• [TASK PROMPT] Return, from the data that follows, each line that holds the word "binding".

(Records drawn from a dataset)
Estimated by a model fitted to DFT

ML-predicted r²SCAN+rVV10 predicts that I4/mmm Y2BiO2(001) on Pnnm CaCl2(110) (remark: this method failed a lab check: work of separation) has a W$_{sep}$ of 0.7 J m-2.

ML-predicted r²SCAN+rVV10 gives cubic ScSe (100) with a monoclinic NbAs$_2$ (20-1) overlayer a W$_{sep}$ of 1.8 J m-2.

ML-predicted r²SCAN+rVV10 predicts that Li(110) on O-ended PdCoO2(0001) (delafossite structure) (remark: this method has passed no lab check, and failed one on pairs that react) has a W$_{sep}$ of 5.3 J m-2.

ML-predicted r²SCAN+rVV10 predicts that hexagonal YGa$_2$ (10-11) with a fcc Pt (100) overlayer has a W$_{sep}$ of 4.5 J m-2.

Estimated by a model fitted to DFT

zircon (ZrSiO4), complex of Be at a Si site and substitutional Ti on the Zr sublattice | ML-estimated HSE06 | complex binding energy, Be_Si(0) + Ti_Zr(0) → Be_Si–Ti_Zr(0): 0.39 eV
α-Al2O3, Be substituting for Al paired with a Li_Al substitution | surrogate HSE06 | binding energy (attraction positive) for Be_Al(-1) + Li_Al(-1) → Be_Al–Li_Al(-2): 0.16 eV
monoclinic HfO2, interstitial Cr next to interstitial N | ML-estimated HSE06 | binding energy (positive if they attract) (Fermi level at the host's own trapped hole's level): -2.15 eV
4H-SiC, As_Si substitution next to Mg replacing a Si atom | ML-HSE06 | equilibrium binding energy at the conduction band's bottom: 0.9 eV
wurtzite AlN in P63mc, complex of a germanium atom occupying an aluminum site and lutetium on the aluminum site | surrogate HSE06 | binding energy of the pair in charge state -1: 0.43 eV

• [RESPONSE FOR THIS EXERCISE]
zircon (ZrSiO4), complex of Be at a Si site and substitutional Ti on the Zr sublattice | ML-estimated HSE06 | complex binding energy, Be_Si(0) + Ti_Zr(0) → Be_Si–Ti_Zr(0): 0.39 eV
α-Al2O3, Be substituting for Al paired with a Li_Al substitution | surrogate HSE06 | binding energy (attraction positive) for Be_Al(-1) + Li_Al(-1) → Be_Al–Li_Al(-2): 0.16 eV
monoclinic HfO2, interstitial Cr next to interstitial N | ML-estimated HSE06 | binding energy (positive if they attract) (Fermi level at the host's own trapped hole's level): -2.15 eV
4H-SiC, As_Si substitution next to Mg replacing a Si atom | ML-HSE06 | equilibrium binding energy at the conduction band's bottom: 0.9 eV
wurtzite AlN in P63mc, complex of a germanium atom occupying an aluminum site and lutetium on the aluminum site | surrogate HSE06 | binding energy of the pair in charge state -1: 0.43 eV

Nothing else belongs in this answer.